*ACTIVITY:* Provide only the number of lines in the records where "potential" appears.

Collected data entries

++++++

At the PBE level, a neutral Cr vacancy (V_Cr) in Cr₂MnS₄ (#227) (28-atom supercell, referenced to the pure elements) (remark: doubtful: it includes the strain energy of another functional's geometry) shows a defect formation energy of 3.58 eV.
According to MACE-MPA-0 (machine-learned potential), a neutral Ti-on-Al antisite (next to 2 Al, 6 Ga and 4 Ti) in TiGaAl (I41md) (24-atom cell, from the pure elements) has a defect formation energy of 0.29 eV.
At the MACE-MPA-0 (machine-learned potential) level, a (001)-oriented surface of HfNbO₄ (#14) (thickness t = 8.0 Å) shows a specific surface energy of 0.95 J m⁻².
At the SevenNet-l3i5 (machine-learned potential) level, a (100)-oriented surface of O₄SZn (#82) (thickness t = 10.0 Å) shows a specific surface energy of 0.34 J m⁻².
According to PBEsol, a (001)-oriented surface of CrB-type BNi (thickness t = 7.4 Å) has a ⟨dNN⟩ of 1.925 Å, a vertical distance between the film's topmost and bottommost nuclei of 5.844 Å and a minimum atomic pair distance r_min of 1.784 Å.
According to LAK, a film with its surfaces parallel to the (110) planes of InN (~11 Å thick, outermost In replaced by Sc) has a valence band maximum below the vacuum level of 3.72 eV.
According to r2SCAN+rVV10, Sc on the Ti site (Sc_Ti) in 1T-S₂Ti (biaxial ε∥ = +3% on (0001), 16.7% Sc) has an average DOS within approximately ±0.4 eV of the Fermi level of 0.178 states/eV per atom.
At the GLLB-SC level, 2H-S₂W shows a calculated energy band gap of 1.55 eV. Experimentally, it has a band gap of 1.3 eV (single crystal, p-type).
At the AM05 level, the (110) surface of PtF4 (Fdd2) (13.5 Å film) shows a conduction band minimum below the vacuum level of 8.07 eV.
According to PBE, a (11-20)-oriented surface of hexagonal Si₂W (#181) (thickness t = 10.0 Å) has a ⟨dNN⟩ of 2.540 Å, a vertical distance between the film's topmost and bottommost nuclei of 9.445 Å and a minimum atomic pair distance r_min of 2.467 Å.
At the r2SCAN level, a neutral Mg vacancy (V_Mg) in rock-salt MgSe (#225) (54-atom simulation cell) (remark: doubtful) shows a total magnetization of the cell of 0.457 μ_B and a highest spin magnetic moment among all atomic sites of 0.025 μ_B.
According to r2SCAN, As₃PTe₄Th₄ (#121) has a formation energy of -1.36 eV atom⁻¹.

++++++

*SOLUTION:* 3